# Work required
When a line in the listing contains the string "tetragonal", pick it out and copy it.
——
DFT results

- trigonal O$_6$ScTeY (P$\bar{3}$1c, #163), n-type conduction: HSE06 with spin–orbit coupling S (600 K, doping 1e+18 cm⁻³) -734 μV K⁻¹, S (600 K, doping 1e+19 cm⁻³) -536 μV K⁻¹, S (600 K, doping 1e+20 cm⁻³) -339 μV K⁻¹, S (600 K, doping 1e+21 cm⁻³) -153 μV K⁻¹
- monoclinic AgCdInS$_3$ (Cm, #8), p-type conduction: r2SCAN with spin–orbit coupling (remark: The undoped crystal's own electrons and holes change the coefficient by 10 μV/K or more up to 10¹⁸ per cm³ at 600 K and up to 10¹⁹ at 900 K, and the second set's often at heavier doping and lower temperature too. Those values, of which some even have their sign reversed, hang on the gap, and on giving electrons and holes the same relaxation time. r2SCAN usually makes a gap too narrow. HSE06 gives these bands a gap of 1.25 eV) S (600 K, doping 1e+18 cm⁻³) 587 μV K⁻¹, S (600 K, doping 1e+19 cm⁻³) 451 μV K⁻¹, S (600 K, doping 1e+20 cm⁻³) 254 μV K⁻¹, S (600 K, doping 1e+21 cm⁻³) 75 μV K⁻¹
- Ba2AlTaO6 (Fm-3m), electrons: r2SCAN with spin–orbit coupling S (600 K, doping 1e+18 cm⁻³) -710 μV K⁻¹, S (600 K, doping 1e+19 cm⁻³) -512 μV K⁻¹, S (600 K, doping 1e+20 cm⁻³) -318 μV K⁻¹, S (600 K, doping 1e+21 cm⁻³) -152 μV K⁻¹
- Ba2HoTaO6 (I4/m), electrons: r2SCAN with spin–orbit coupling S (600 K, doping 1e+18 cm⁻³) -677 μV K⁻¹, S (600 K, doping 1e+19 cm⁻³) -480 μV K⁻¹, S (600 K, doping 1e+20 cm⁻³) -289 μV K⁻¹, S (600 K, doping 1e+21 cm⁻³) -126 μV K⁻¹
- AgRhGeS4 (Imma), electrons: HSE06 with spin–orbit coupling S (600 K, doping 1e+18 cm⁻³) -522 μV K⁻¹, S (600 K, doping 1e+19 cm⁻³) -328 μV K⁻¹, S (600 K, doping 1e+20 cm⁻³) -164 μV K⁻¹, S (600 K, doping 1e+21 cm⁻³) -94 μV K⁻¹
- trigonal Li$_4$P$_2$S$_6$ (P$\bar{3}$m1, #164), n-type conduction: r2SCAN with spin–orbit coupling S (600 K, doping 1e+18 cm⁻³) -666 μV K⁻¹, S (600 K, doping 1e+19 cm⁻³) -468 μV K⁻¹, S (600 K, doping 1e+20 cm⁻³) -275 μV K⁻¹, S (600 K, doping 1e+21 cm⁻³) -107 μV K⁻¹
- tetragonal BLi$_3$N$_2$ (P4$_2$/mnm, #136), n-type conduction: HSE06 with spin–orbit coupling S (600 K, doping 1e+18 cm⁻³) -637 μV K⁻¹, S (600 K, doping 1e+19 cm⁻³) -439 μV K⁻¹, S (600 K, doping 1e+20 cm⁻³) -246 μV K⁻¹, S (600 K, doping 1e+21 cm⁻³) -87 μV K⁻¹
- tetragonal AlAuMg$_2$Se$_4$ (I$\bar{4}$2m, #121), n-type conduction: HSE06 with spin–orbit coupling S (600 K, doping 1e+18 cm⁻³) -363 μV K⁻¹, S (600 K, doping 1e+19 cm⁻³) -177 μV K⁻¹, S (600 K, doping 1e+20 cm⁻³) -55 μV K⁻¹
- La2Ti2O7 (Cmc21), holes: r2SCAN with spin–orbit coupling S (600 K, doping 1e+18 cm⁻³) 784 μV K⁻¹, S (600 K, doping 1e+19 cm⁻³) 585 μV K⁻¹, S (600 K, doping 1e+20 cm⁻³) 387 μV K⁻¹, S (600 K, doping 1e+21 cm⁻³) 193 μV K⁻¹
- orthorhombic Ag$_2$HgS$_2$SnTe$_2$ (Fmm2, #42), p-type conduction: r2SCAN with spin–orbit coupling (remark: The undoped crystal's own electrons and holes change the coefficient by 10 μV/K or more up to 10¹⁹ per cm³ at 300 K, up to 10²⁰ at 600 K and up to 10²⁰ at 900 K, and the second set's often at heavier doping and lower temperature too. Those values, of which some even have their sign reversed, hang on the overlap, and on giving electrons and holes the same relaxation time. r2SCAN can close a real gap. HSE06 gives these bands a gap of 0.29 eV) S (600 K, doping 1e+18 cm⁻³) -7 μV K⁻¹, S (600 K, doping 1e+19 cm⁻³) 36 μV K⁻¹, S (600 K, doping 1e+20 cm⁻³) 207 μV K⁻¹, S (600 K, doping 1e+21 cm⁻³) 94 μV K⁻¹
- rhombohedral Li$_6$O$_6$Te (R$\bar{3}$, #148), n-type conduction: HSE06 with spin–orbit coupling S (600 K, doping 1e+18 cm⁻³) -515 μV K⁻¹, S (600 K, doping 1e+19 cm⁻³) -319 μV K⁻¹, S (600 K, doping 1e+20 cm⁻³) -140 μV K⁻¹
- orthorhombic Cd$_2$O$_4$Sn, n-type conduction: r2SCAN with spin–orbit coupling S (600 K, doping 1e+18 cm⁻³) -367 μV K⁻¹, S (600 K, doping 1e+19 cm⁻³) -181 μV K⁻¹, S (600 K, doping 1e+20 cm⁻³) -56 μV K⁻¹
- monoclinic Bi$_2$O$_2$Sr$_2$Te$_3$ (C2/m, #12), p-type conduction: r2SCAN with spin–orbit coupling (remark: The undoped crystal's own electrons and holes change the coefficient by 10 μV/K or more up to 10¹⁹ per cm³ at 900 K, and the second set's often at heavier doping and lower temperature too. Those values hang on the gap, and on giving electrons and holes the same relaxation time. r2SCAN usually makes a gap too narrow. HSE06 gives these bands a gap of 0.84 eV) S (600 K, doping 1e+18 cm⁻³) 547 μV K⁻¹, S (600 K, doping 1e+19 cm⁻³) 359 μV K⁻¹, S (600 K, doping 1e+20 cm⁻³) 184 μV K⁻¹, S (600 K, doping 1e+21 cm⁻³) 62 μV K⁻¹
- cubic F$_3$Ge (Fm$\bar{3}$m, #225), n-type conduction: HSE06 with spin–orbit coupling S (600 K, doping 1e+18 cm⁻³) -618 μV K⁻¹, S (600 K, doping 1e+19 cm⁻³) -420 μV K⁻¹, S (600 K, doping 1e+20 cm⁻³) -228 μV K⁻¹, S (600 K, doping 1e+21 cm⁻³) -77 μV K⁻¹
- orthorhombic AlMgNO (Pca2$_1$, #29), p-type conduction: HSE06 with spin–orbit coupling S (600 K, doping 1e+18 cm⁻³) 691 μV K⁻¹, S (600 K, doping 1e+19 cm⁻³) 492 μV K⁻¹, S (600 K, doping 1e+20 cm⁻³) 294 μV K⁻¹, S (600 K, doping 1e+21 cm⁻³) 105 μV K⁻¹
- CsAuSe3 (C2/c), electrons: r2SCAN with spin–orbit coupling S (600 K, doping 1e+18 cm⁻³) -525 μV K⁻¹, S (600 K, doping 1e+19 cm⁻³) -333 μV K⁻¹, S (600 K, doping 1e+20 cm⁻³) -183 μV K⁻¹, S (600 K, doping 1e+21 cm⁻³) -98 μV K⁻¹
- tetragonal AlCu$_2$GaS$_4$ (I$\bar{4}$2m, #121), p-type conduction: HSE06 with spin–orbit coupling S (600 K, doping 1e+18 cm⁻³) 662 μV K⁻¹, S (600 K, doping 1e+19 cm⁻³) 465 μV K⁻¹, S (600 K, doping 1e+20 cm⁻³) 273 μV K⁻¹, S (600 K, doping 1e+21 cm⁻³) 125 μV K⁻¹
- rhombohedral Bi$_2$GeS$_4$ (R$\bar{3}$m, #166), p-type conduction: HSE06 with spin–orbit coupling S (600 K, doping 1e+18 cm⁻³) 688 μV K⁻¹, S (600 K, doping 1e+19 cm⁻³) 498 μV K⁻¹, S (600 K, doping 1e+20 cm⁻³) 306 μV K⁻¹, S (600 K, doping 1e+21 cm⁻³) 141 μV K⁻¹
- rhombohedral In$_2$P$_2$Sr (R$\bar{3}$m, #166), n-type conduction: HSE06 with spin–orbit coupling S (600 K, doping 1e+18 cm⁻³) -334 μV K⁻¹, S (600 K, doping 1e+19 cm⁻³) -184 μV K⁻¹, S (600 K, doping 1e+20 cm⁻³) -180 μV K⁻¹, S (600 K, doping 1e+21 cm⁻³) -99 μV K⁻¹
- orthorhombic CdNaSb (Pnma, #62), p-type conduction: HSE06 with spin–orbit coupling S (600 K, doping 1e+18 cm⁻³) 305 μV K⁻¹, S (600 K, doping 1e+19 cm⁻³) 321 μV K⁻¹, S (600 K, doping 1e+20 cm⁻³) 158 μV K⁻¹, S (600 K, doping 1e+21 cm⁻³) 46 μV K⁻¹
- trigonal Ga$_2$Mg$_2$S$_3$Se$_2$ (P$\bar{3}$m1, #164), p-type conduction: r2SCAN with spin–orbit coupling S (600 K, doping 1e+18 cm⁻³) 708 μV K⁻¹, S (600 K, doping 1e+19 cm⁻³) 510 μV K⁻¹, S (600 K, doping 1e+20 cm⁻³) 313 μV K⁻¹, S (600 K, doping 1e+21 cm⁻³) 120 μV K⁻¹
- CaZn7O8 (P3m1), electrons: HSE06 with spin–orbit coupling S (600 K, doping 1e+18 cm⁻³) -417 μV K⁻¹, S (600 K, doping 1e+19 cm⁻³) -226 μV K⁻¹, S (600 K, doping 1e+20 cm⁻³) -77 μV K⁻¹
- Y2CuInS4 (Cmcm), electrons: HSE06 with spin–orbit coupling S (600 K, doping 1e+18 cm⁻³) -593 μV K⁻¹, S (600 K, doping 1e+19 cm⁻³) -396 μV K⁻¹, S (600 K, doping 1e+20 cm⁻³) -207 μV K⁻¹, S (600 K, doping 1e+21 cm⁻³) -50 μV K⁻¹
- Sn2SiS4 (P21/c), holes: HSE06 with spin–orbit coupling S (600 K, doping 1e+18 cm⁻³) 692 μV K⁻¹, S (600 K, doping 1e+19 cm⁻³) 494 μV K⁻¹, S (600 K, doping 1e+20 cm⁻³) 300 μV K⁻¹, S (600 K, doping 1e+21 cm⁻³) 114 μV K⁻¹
——
# Written response
- tetragonal BLi$_3$N$_2$ (P4$_2$/mnm, #136), n-type conduction: HSE06 with spin–orbit coupling S (600 K, doping 1e+18 cm⁻³) -637 μV K⁻¹, S (600 K, doping 1e+19 cm⁻³) -439 μV K⁻¹, S (600 K, doping 1e+20 cm⁻³) -246 μV K⁻¹, S (600 K, doping 1e+21 cm⁻³) -87 μV K⁻¹
- tetragonal AlAuMg$_2$Se$_4$ (I$\bar{4}$2m, #121), n-type conduction: HSE06 with spin–orbit coupling S (600 K, doping 1e+18 cm⁻³) -363 μV K⁻¹, S (600 K, doping 1e+19 cm⁻³) -177 μV K⁻¹, S (600 K, doping 1e+20 cm⁻³) -55 μV K⁻¹
- tetragonal AlCu$_2$GaS$_4$ (I$\bar{4}$2m, #121), p-type conduction: HSE06 with spin–orbit coupling S (600 K, doping 1e+18 cm⁻³) 662 μV K⁻¹, S (600 K, doping 1e+19 cm⁻³) 465 μV K⁻¹, S (600 K, doping 1e+20 cm⁻³) 273 μV K⁻¹, S (600 K, doping 1e+21 cm⁻³) 125 μV K⁻¹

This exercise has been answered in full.